Work task - Below are the entries; give again exactly the lines from the one mentioning "2. Ru2Pt in" through the one mentioning "5. HfZrSe2Te2 in", inclusive.
Data for the task section start
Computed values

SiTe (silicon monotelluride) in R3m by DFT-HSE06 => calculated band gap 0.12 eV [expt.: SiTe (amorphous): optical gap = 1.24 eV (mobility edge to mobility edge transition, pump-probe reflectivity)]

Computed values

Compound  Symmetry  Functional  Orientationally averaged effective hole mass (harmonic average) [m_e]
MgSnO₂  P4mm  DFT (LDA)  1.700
Data for the task section end
Data for the task section start
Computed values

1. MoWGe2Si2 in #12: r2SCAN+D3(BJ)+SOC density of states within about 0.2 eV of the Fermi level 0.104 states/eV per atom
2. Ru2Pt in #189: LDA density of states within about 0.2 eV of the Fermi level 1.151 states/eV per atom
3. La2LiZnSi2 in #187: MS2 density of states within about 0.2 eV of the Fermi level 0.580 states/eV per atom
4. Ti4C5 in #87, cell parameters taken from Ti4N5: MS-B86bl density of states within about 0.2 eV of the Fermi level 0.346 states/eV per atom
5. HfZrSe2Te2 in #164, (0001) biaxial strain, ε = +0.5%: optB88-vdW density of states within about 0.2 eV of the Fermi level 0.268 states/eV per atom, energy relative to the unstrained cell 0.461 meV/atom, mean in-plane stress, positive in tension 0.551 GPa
Data for the task section end
Response box -
2. Ru2Pt in #189: LDA density of states within about 0.2 eV of the Fermi level 1.151 states/eV per atom
3. La2LiZnSi2 in #187: MS2 density of states within about 0.2 eV of the Fermi level 0.580 states/eV per atom
4. Ti4C5 in #87, cell parameters taken from Ti4N5: MS-B86bl density of states within about 0.2 eV of the Fermi level 0.346 states/eV per atom
5. HfZrSe2Te2 in #164, (0001) biaxial strain, ε = +0.5%: optB88-vdW density of states within about 0.2 eV of the Fermi level 0.268 states/eV per atom, energy relative to the unstrained cell 0.461 meV/atom, mean in-plane stress, positive in tension 0.551 GPa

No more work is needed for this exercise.